**Task requirements:** Reproduce the records that follow exactly as they are written.

:::::

First-principles data

At the rev-vdW-DF2 level, As_S in Ag₂HgSnS₂Se₂ (Fmm2) (25% As) shows a calculated electronic gap between occupied and empty levels of 0.000 eV.
At the DFT (r2SCAN) level, Fe substituting for Si in Cu2HgSiS2Se2 (Fmm2) (1 in 4) shows a calculated electronic gap between occupied and empty levels of 0.000 eV.
At the DFT (PBEsol) level, neutral V_N (site 1 of 6) in ordered Sc₀.₅Al₀.₅N (Cm) (36-atom cell) shows a calculated electronic gap between occupied and empty levels of 0.000 eV.
According to hybrid DFT (HSE06), neutral In_P (site 7 of 7) in ordered In₀.₆₂₅Al₀.₃₇₅P₀.₈₇₅Sb₀.₁₂₅ (Pm) (32-atom cell) has a calculated electronic gap between occupied and empty levels of 0.000 eV.
At the HISS level, Se_Br in WCl₃Br (C2/m) (1 in 6) shows a calculated electronic gap between occupied and empty levels of 1.218 eV and a maximum spin magnetic moment on a single atom of 0.780 μ_B.
At the hybrid DFT (HSE06) level, Bi_Te (site 2 of 5) in Hg₇Se₂Te₅ (Cm) (20% Bi) shows a calculated electronic gap between occupied and empty levels of 0.000 eV.
According to r²SCAN+rVV10+SOC, ordered In₀.₈Al₀.₂As₀.₂Sb₀.₈ (P1) has a calculated electronic gap between occupied and empty levels of 0.045 eV.
At the hybrid DFT (HSE06) level, Pb substituting for In (next to 1 As and 3 Sb) in InAlAsSb (P3m1) (1 in 8) shows a calculated electronic gap between occupied and empty levels of 0.000 eV.
According to DD-RSH-CAM, Be_Sn in cubic stannic oxide (Pa3̄) (1 in 16) has a calculated electronic gap between occupied and empty levels of 3.424 eV, a net spin magnetization integrated over the cell of 2 μ_B and a maximum spin magnetic moment on a single atom of 0.881 μ_B.
At the hybrid DFT (HSE06) level, a neutral Si vacancy (site 1 of 7) in GeSi5 (C222) (48-atom cell) shows a calculated electronic gap between occupied and empty levels of 0.000 eV.
At the DFT (PBEsol) level, neutral Oᵢ in Hg₂Zn₄SeTe₅ (P3m1) (36-atom cell) shows a calculated electronic gap between occupied and empty levels of 0.078 eV.
At the TPSS level, As_O in MgSeO₄ (magnesium selenate) (I4̄) (1 in 16) shows a calculated electronic gap between occupied and empty levels of 1.125 eV.
According to DFT (PBEsol), a neutral Ga-on-Te antisite in MgGaAlSe3Te (P1) (35-atom cell) has a calculated electronic gap between occupied and empty levels of 0.393 eV.
According to HISS, HfPtSi (Pnma) has a calculated electronic gap between occupied and empty levels of 0.000 eV.
According to rSCAN, Cl_Se (site 1 of 5) in Zn₆Se₅Te (P3m1) (20% Cl) has a calculated electronic gap between occupied and empty levels of 0.000 eV.
According to DFT (PBEsol), Fe_Ge in alpha-germanium monotelluride (3.7% Fe) has a calculated electronic gap between occupied and empty levels of 0.000 eV.
At the DFT (r2SCAN) level, Bi_Ge in hexagonal-diamond germanium (1 in 48) shows a calculated electronic gap between occupied and empty levels of 0.000 eV.
According to r²SCAN+rVV10, neutral V_S (site 3 of 3) in BeLa₃CrS₇ (P6₃) (24-atom cell) (remark: not the ground state) has a calculated electronic gap between occupied and empty levels of 0.372 eV.
At the hybrid DFT (HSE06) level, neutral Te_Sn (site 2 of 2) in PbSn₃Te₄ (Cmmm) (32-atom cell) shows a calculated electronic gap between occupied and empty levels of 0.000 eV.
At the DFT (PBEsol) level, Cr substituting for V in Ca2VO3 (C2/m) (1 in 8) shows a calculated electronic gap between occupied and empty levels of 0.231 eV.
According to PBEsol+D3(BJ), As substituting for S (5-fold site) in SrSnS3 (Cmcm) (1 in 18) has a calculated electronic gap between occupied and empty levels of 0.105 eV.
At the DD-r²SCANH level, Pb substituting for Li in Cs3Li3As2 (R-3m) (1 in 12) shows a calculated electronic gap between occupied and empty levels of 1.341 eV, a net spin magnetization integrated over the cell of 1 μ_B and a maximum spin magnetic moment on a single atom of 0.190 μ_B.
According to hybrid DFT (HSE06), Co substituting for Nb (3-fold site) in Ba5Nb4O15 (P-3m1) (1 in 4) has a calculated electronic gap between occupied and empty levels of 0.309 eV, a net spin magnetization integrated over the cell of 2 μ_B and a maximum spin magnetic moment on a single atom of 1.264 μ_B.
According to HISS, a neutral O vacancy (6-fold site) in Ba2CuWO6 (I4/mmm) (30-atom cell) has a calculated electronic gap between occupied and empty levels of 0.000 eV, a net spin magnetization integrated over the cell of 1 μ_B and a maximum spin magnetic moment on a single atom of 0.386 μ_B.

:::::

**Reply:**
First-principles data

At the rev-vdW-DF2 level, As_S in Ag₂HgSnS₂Se₂ (Fmm2) (25% As) shows a calculated electronic gap between occupied and empty levels of 0.000 eV.
At the DFT (r2SCAN) level, Fe substituting for Si in Cu2HgSiS2Se2 (Fmm2) (1 in 4) shows a calculated electronic gap between occupied and empty levels of 0.000 eV.
At the DFT (PBEsol) level, neutral V_N (site 1 of 6) in ordered Sc₀.₅Al₀.₅N (Cm) (36-atom cell) shows a calculated electronic gap between occupied and empty levels of 0.000 eV.
According to hybrid DFT (HSE06), neutral In_P (site 7 of 7) in ordered In₀.₆₂₅Al₀.₃₇₅P₀.₈₇₅Sb₀.₁₂₅ (Pm) (32-atom cell) has a calculated electronic gap between occupied and empty levels of 0.000 eV.
At the HISS level, Se_Br in WCl₃Br (C2/m) (1 in 6) shows a calculated electronic gap between occupied and empty levels of 1.218 eV and a maximum spin magnetic moment on a single atom of 0.780 μ_B.
At the hybrid DFT (HSE06) level, Bi_Te (site 2 of 5) in Hg₇Se₂Te₅ (Cm) (20% Bi) shows a calculated electronic gap between occupied and empty levels of 0.000 eV.
According to r²SCAN+rVV10+SOC, ordered In₀.₈Al₀.₂As₀.₂Sb₀.₈ (P1) has a calculated electronic gap between occupied and empty levels of 0.045 eV.
At the hybrid DFT (HSE06) level, Pb substituting for In (next to 1 As and 3 Sb) in InAlAsSb (P3m1) (1 in 8) shows a calculated electronic gap between occupied and empty levels of 0.000 eV.
According to DD-RSH-CAM, Be_Sn in cubic stannic oxide (Pa3̄) (1 in 16) has a calculated electronic gap between occupied and empty levels of 3.424 eV, a net spin magnetization integrated over the cell of 2 μ_B and a maximum spin magnetic moment on a single atom of 0.881 μ_B.
At the hybrid DFT (HSE06) level, a neutral Si vacancy (site 1 of 7) in GeSi5 (C222) (48-atom cell) shows a calculated electronic gap between occupied and empty levels of 0.000 eV.
At the DFT (PBEsol) level, neutral Oᵢ in Hg₂Zn₄SeTe₅ (P3m1) (36-atom cell) shows a calculated electronic gap between occupied and empty levels of 0.078 eV.
At the TPSS level, As_O in MgSeO₄ (magnesium selenate) (I4̄) (1 in 16) shows a calculated electronic gap between occupied and empty levels of 1.125 eV.
According to DFT (PBEsol), a neutral Ga-on-Te antisite in MgGaAlSe3Te (P1) (35-atom cell) has a calculated electronic gap between occupied and empty levels of 0.393 eV.
According to HISS, HfPtSi (Pnma) has a calculated electronic gap between occupied and empty levels of 0.000 eV.
According to rSCAN, Cl_Se (site 1 of 5) in Zn₆Se₅Te (P3m1) (20% Cl) has a calculated electronic gap between occupied and empty levels of 0.000 eV.
According to DFT (PBEsol), Fe_Ge in alpha-germanium monotelluride (3.7% Fe) has a calculated electronic gap between occupied and empty levels of 0.000 eV.
At the DFT (r2SCAN) level, Bi_Ge in hexagonal-diamond germanium (1 in 48) shows a calculated electronic gap between occupied and empty levels of 0.000 eV.
According to r²SCAN+rVV10, neutral V_S (site 3 of 3) in BeLa₃CrS₇ (P6₃) (24-atom cell) (remark: not the ground state) has a calculated electronic gap between occupied and empty levels of 0.372 eV.
At the hybrid DFT (HSE06) level, neutral Te_Sn (site 2 of 2) in PbSn₃Te₄ (Cmmm) (32-atom cell) shows a calculated electronic gap between occupied and empty levels of 0.000 eV.
At the DFT (PBEsol) level, Cr substituting for V in Ca2VO3 (C2/m) (1 in 8) shows a calculated electronic gap between occupied and empty levels of 0.231 eV.
According to PBEsol+D3(BJ), As substituting for S (5-fold site) in SrSnS3 (Cmcm) (1 in 18) has a calculated electronic gap between occupied and empty levels of 0.105 eV.
At the DD-r²SCANH level, Pb substituting for Li in Cs3Li3As2 (R-3m) (1 in 12) shows a calculated electronic gap between occupied and empty levels of 1.341 eV, a net spin magnetization integrated over the cell of 1 μ_B and a maximum spin magnetic moment on a single atom of 0.190 μ_B.
According to hybrid DFT (HSE06), Co substituting for Nb (3-fold site) in Ba5Nb4O15 (P-3m1) (1 in 4) has a calculated electronic gap between occupied and empty levels of 0.309 eV, a net spin magnetization integrated over the cell of 2 μ_B and a maximum spin magnetic moment on a single atom of 1.264 μ_B.
According to HISS, a neutral O vacancy (6-fold site) in Ba2CuWO6 (I4/mmm) (30-atom cell) has a calculated electronic gap between occupied and empty levels of 0.000 eV, a net spin magnetization integrated over the cell of 1 μ_B and a maximum spin magnetic moment on a single atom of 0.386 μ_B.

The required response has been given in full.